(Goal of the exercise) Find the line with "G0W0@PBE (VASP) | 3×3×2 | 5.3 min on 8 CPUs" in the entries below, then reproduce it and every line after it down to and including the line with "One run is the", exactly.

§ §

MgGaSe2I (P2/m)

MgGaSe2I was modelled from MgAlSe2I (P2/m; itself a randomly generated crystal) by replacing Al by Ga.

PBEsol: plane-wave DFT (VASP), gave the structure
G0W0@PBE: many-body GW (VASP), at the PBEsol geometry
PET-OMat-S+D3(BJ): machine-learned potential, relaxed for itself

Computing times, on virtual CPUs of a shared server
Method | k-points | One run
PBEsol (VASP) | 6×7×4 | 76 s on 1 CPU
r2SCAN (VASP) | 6×7×4 | 4.2 min on 1 CPU
B3LYP (VASP) | 3×4×2 | 1.8 min on 2 CPUs
G0W0@PBE (VASP) | 3×3×2 | 5.3 min on 8 CPUs
PET-OMat-S+D3(BJ) | n/a | under 1 s on 1 CPU
One run is the wall time to compute the 5-atom cell from scratch, at fixed geometry with those k-points, plus any analysis of its bands, orbitals and charges, which differs between methods.

A machine-learned potential finds that this structure, once disturbed, distorts and gains at least 243 meV per atom. The G0W0@PBE gap is rough, as its k-mesh is coarse. Spin-orbit coupling is left out of the properties listed below, though the crystal holds I. The formation energy's elemental references include the I2 molecule.

The crystal is monoclinic (P2/m). Its primitive cell in JSON:
{"lattice_angstrom": [[-0.8291, 0.0, -4.5321], [0.0, 3.7305, 0.0], [8.0467, 0.0, -0.0454]], "species": ["Mg", "Ga", "Se", "Se", "I"], "fractional": [[0.5, 0.5, 0.5], [0.5, 0.0, 0.0], [0.6523, 0.5, 0.8256], [0.3477, 0.5, 0.1744], [0.0, 0.0, 0.5]]}

Mg has 4 I at 2.96 and 2 Se at 2.59 Å; Ga has 4 Se at 2.51 Å.

At 0 K, PBEsol finds it unstable against strain.

Property | Method and value
Band gap (eV) | PBEsol gives 0.38, G0W0@PBE gives 1.29
Formation energy (eV/atom) | PBEsol gives −0.590, PET-OMat-S+D3(BJ) gives −0.622
Volume per atom (Å³) | PBEsol gives 27.24, PET-OMat-S+D3(BJ) gives 27.08
Harmonic-mean electron mass (m_e) | PBEsol gives 0.139
Harmonic-mean hole mass (m_e) | PBEsol gives 0.38
Highest TO phonon at Γ (cm⁻¹) | PBEsol gives 292, PET-OMat-S+D3(BJ) gives 294

In PBEsol the gap is indirect; the valence edge is mainly Se p.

§ §

(Answer box)
G0W0@PBE (VASP) | 3×3×2 | 5.3 min on 8 CPUs
PET-OMat-S+D3(BJ) | n/a | under 1 s on 1 CPU
One run is the wall time to compute the 5-atom cell from scratch, at fixed geometry with those k-points, plus any analysis of its bands, orbitals and charges, which differs between methods.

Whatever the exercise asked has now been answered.